In the records below, find the line with "Nb1 0.00461 -0.01141 -0.00527" and the line with "O14 0.00319 -0.00253 -0.00336"; return exactly those lines and every line between them.

INPUT RECORDS Start Marker

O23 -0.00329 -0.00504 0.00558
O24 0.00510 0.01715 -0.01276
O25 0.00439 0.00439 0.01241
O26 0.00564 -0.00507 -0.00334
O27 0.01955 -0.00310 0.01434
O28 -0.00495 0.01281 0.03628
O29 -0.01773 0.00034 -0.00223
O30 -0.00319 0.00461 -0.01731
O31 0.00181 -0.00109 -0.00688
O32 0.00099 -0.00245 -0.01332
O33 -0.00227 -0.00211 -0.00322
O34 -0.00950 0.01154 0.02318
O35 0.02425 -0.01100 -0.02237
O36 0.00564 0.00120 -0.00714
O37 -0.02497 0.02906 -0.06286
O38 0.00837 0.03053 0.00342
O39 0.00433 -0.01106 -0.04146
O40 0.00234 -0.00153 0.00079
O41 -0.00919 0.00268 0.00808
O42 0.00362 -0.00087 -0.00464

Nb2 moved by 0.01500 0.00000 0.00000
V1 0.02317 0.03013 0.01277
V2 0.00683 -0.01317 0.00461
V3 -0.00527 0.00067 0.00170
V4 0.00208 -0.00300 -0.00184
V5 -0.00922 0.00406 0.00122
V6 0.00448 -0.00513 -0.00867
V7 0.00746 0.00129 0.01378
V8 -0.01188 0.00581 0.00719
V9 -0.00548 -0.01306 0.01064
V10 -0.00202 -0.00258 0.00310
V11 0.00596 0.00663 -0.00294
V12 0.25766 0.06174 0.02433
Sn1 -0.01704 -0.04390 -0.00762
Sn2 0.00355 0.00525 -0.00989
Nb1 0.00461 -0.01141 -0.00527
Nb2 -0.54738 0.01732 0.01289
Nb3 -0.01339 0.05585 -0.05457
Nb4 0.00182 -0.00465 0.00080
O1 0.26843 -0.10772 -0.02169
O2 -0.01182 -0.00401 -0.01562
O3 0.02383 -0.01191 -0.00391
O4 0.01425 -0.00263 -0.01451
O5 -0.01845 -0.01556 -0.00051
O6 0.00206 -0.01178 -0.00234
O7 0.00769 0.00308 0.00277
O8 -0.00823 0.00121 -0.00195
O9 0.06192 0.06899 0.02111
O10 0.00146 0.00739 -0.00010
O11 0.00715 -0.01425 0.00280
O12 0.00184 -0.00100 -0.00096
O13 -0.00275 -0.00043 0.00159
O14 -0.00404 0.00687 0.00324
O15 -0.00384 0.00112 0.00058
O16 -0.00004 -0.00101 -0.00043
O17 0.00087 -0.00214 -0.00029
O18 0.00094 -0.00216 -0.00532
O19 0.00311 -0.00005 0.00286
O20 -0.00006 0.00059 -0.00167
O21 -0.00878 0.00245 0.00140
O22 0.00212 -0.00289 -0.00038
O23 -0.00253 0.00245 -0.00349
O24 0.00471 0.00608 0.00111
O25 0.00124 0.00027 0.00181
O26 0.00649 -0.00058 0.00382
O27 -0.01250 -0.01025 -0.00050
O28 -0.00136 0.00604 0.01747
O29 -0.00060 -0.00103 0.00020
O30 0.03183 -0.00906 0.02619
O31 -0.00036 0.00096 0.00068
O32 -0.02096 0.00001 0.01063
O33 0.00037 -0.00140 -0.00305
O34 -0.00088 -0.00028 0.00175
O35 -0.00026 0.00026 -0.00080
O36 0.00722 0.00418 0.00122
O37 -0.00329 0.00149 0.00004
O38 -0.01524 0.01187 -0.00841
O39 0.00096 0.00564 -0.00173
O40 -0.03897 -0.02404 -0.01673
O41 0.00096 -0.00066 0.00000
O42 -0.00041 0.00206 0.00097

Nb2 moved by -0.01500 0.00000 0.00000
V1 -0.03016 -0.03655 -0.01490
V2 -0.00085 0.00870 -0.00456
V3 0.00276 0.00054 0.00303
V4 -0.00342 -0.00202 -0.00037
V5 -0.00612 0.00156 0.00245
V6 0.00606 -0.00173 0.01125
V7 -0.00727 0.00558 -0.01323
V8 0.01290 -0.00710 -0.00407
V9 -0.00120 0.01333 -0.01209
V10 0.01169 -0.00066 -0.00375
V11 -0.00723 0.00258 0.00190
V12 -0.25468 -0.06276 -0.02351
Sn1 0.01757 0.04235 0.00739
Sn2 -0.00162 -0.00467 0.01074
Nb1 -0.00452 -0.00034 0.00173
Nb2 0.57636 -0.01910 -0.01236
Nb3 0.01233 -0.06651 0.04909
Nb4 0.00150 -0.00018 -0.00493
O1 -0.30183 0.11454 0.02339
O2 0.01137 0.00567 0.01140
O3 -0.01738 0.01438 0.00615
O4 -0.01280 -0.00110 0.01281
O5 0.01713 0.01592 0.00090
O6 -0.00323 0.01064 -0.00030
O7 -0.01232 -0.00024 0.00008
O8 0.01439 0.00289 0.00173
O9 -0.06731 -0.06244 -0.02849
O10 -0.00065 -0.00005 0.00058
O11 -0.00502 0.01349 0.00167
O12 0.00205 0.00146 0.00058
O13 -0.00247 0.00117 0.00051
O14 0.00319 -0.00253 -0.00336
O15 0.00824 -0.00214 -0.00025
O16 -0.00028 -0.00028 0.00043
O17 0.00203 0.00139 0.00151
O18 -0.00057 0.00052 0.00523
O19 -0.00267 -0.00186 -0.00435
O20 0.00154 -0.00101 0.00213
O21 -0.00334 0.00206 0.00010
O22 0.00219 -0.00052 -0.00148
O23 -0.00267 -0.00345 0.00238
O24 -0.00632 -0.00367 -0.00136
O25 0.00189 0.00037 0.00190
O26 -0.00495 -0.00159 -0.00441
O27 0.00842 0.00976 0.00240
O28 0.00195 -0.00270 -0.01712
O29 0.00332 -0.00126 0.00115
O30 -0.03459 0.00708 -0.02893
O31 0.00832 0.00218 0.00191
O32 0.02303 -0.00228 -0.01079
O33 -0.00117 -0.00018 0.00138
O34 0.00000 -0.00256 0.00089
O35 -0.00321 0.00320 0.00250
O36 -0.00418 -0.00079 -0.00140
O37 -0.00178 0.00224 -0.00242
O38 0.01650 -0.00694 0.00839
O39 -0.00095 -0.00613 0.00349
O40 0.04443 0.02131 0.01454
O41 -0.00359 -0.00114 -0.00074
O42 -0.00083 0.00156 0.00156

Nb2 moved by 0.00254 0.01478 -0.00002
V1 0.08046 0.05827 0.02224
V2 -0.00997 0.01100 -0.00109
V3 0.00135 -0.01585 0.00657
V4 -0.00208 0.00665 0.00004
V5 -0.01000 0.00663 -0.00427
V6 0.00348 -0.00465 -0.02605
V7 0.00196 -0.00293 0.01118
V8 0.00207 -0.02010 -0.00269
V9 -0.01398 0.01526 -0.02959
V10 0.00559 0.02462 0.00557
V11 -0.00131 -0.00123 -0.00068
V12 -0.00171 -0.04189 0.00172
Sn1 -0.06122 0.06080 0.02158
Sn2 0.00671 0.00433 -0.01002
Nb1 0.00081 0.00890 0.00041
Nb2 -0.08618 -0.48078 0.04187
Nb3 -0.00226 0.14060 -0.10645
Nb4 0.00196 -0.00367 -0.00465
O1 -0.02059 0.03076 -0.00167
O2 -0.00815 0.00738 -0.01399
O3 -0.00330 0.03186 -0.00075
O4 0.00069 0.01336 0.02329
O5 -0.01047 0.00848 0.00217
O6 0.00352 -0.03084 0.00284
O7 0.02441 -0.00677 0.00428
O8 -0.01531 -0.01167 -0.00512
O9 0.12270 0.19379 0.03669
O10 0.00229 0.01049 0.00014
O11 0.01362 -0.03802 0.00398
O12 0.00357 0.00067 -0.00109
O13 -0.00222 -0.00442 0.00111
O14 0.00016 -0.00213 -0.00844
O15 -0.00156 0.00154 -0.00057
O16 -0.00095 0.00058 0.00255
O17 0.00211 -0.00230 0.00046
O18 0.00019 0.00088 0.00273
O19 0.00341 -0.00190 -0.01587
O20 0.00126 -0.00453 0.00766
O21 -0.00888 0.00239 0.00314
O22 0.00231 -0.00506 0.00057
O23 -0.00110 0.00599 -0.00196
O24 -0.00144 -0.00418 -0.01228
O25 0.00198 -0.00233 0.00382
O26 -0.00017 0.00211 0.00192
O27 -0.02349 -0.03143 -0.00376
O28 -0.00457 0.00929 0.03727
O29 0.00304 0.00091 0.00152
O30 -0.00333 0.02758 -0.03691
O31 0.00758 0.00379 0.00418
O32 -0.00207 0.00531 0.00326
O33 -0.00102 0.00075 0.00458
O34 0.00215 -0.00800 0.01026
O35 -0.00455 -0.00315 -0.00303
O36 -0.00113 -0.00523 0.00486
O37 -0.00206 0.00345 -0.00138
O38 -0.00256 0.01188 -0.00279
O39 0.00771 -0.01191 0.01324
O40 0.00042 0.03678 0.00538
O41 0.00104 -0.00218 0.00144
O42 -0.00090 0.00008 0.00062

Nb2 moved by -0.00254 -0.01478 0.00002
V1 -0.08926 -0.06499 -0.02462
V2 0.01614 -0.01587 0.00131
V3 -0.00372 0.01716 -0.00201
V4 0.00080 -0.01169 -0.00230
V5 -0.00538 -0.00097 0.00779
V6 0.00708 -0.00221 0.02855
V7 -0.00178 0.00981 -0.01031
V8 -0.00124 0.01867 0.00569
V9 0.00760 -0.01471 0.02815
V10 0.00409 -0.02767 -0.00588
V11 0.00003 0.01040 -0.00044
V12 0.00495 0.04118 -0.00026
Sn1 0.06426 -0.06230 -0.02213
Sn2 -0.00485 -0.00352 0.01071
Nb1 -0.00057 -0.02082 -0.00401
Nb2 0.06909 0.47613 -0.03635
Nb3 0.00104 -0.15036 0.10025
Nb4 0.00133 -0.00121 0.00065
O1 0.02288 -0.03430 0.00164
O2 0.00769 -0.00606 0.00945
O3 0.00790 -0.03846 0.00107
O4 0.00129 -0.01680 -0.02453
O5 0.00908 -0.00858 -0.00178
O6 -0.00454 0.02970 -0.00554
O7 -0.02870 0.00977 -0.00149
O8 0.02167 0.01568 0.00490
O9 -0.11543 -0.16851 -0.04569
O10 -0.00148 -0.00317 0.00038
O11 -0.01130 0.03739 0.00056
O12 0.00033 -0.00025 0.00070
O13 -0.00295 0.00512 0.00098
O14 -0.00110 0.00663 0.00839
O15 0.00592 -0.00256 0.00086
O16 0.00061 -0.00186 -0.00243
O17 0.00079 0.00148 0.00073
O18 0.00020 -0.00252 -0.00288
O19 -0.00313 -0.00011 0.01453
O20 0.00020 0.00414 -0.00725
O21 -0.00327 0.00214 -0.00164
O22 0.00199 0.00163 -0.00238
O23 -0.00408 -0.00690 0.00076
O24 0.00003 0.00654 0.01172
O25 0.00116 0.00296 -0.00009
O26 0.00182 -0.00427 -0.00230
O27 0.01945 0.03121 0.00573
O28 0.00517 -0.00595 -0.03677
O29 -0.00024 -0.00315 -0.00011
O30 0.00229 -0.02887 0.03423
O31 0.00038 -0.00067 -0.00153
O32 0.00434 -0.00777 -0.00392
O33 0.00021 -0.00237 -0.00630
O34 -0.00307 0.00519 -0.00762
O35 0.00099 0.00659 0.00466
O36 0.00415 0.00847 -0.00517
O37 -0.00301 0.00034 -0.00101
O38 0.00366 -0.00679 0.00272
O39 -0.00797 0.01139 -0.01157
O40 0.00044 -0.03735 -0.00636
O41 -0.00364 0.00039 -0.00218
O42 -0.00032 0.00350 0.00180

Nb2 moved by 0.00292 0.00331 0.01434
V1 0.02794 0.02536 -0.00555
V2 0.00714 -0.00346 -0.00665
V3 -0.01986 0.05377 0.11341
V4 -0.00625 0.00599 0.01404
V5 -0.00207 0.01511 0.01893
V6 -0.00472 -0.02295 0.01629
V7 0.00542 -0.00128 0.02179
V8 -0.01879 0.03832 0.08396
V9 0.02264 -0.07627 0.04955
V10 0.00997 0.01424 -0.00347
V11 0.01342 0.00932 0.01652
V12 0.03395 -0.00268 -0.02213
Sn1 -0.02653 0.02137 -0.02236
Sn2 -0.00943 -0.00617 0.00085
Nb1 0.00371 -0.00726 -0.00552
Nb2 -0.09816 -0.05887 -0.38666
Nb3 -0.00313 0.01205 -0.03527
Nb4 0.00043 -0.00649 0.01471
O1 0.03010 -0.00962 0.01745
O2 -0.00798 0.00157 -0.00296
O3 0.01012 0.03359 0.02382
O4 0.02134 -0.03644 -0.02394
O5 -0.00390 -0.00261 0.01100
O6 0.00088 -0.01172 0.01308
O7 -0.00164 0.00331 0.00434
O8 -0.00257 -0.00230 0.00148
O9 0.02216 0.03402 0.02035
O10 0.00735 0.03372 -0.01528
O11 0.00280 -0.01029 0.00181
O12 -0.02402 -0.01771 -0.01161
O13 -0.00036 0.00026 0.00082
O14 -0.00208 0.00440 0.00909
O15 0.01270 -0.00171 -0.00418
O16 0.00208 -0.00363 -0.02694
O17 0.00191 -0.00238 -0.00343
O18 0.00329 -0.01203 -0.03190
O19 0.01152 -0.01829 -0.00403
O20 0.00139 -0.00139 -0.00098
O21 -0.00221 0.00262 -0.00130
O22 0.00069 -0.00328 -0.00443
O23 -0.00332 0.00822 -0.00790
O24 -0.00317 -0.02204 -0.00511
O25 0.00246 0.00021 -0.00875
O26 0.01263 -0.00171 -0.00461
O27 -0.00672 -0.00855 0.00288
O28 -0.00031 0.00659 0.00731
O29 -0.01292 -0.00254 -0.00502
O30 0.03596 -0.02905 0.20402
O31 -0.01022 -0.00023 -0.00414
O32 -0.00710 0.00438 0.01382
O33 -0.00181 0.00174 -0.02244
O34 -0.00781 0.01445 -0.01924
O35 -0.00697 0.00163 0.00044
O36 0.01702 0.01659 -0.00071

INPUT RECORDS End Marker

→ **RESPONSE AREA**
Nb1 0.00461 -0.01141 -0.00527
Nb2 -0.54738 0.01732 0.01289
Nb3 -0.01339 0.05585 -0.05457
Nb4 0.00182 -0.00465 0.00080
O1 0.26843 -0.10772 -0.02169
O2 -0.01182 -0.00401 -0.01562
O3 0.02383 -0.01191 -0.00391
O4 0.01425 -0.00263 -0.01451
O5 -0.01845 -0.01556 -0.00051
O6 0.00206 -0.01178 -0.00234
O7 0.00769 0.00308 0.00277
O8 -0.00823 0.00121 -0.00195
O9 0.06192 0.06899 0.02111
O10 0.00146 0.00739 -0.00010
O11 0.00715 -0.01425 0.00280
O12 0.00184 -0.00100 -0.00096
O13 -0.00275 -0.00043 0.00159
O14 -0.00404 0.00687 0.00324
O15 -0.00384 0.00112 0.00058
O16 -0.00004 -0.00101 -0.00043
O17 0.00087 -0.00214 -0.00029
O18 0.00094 -0.00216 -0.00532
O19 0.00311 -0.00005 0.00286
O20 -0.00006 0.00059 -0.00167
O21 -0.00878 0.00245 0.00140
O22 0.00212 -0.00289 -0.00038
O23 -0.00253 0.00245 -0.00349
O24 0.00471 0.00608 0.00111
O25 0.00124 0.00027 0.00181
O26 0.00649 -0.00058 0.00382
O27 -0.01250 -0.01025 -0.00050
O28 -0.00136 0.00604 0.01747
O29 -0.00060 -0.00103 0.00020
O30 0.03183 -0.00906 0.02619
O31 -0.00036 0.00096 0.00068
O32 -0.02096 0.00001 0.01063
O33 0.00037 -0.00140 -0.00305
O34 -0.00088 -0.00028 0.00175
O35 -0.00026 0.00026 -0.00080
O36 0.00722 0.00418 0.00122
O37 -0.00329 0.00149 0.00004
O38 -0.01524 0.01187 -0.00841
O39 0.00096 0.00564 -0.00173
O40 -0.03897 -0.02404 -0.01673
O41 0.00096 -0.00066 0.00000
O42 -0.00041 0.00206 0.00097

Nb2 moved by -0.01500 0.00000 0.00000
V1 -0.03016 -0.03655 -0.01490
V2 -0.00085 0.00870 -0.00456
V3 0.00276 0.00054 0.00303
V4 -0.00342 -0.00202 -0.00037
V5 -0.00612 0.00156 0.00245
V6 0.00606 -0.00173 0.01125
V7 -0.00727 0.00558 -0.01323
V8 0.01290 -0.00710 -0.00407
V9 -0.00120 0.01333 -0.01209
V10 0.01169 -0.00066 -0.00375
V11 -0.00723 0.00258 0.00190
V12 -0.25468 -0.06276 -0.02351
Sn1 0.01757 0.04235 0.00739
Sn2 -0.00162 -0.00467 0.01074
Nb1 -0.00452 -0.00034 0.00173
Nb2 0.57636 -0.01910 -0.01236
Nb3 0.01233 -0.06651 0.04909
Nb4 0.00150 -0.00018 -0.00493
O1 -0.30183 0.11454 0.02339
O2 0.01137 0.00567 0.01140
O3 -0.01738 0.01438 0.00615
O4 -0.01280 -0.00110 0.01281
O5 0.01713 0.01592 0.00090
O6 -0.00323 0.01064 -0.00030
O7 -0.01232 -0.00024 0.00008
O8 0.01439 0.00289 0.00173
O9 -0.06731 -0.06244 -0.02849
O10 -0.00065 -0.00005 0.00058
O11 -0.00502 0.01349 0.00167
O12 0.00205 0.00146 0.00058
O13 -0.00247 0.00117 0.00051
O14 0.00319 -0.00253 -0.00336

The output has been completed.